> **EXERCISE GOAL**: All lines from the one containing "Ga3K3S20Sn7, 1.12 24.8 26" through the end of the entries below should appear in the answer exactly, with no others.

> **DATA FOR PROCESSING**:
---*---

Estimates, from a fitted model

# ML-estimated total thermal conductivity [W m⁻¹ K⁻¹]; ML-estimated incompressibility [gigapascals]; ML-estimated volume per atom [Å³]
EuMo2NiO8, 3.03 88 14.3
Cl8Ga3, 1.63 9.3 29
Br7Na3 (space group P2_1/c), 0.60 12.6 30
CuGeSe3, 1.72 33.2 23
Ho0.4Dy1.6O3, 5.7 151 14.9
Ga3K3S20Sn7, 1.12 24.8 26
Ag0.94Cu0.06Cl (space group Fm-3m), 0.55 42.8 21
Br2CaCdI2, 0.61 17.9 35
Fe5La3S12, 2.45 55 21
B3Sc2, 60 173 11.1
CoLaOSb, 6.5 87 19.4
Y5Si0.92Sb2.08, 1.33 68 27
CrGeSe3 (space group R-3), 2.77 41.0 22
FLaTe3, 9.2 46.9 28
CsErF4, 1.70 42.0 18.4
Ca3Ge2O7, 3.06 84 13.9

---*---

> **EXERCISE RESPONSE**:
Ga3K3S20Sn7, 1.12 24.8 26
Ag0.94Cu0.06Cl (space group Fm-3m), 0.55 42.8 21
Br2CaCdI2, 0.61 17.9 35
Fe5La3S12, 2.45 55 21
B3Sc2, 60 173 11.1
CoLaOSb, 6.5 87 19.4
Y5Si0.92Sb2.08, 1.33 68 27
CrGeSe3 (space group R-3), 2.77 41.0 22
FLaTe3, 9.2 46.9 28
CsErF4, 1.70 42.0 18.4
Ca3Ge2O7, 3.06 84 13.9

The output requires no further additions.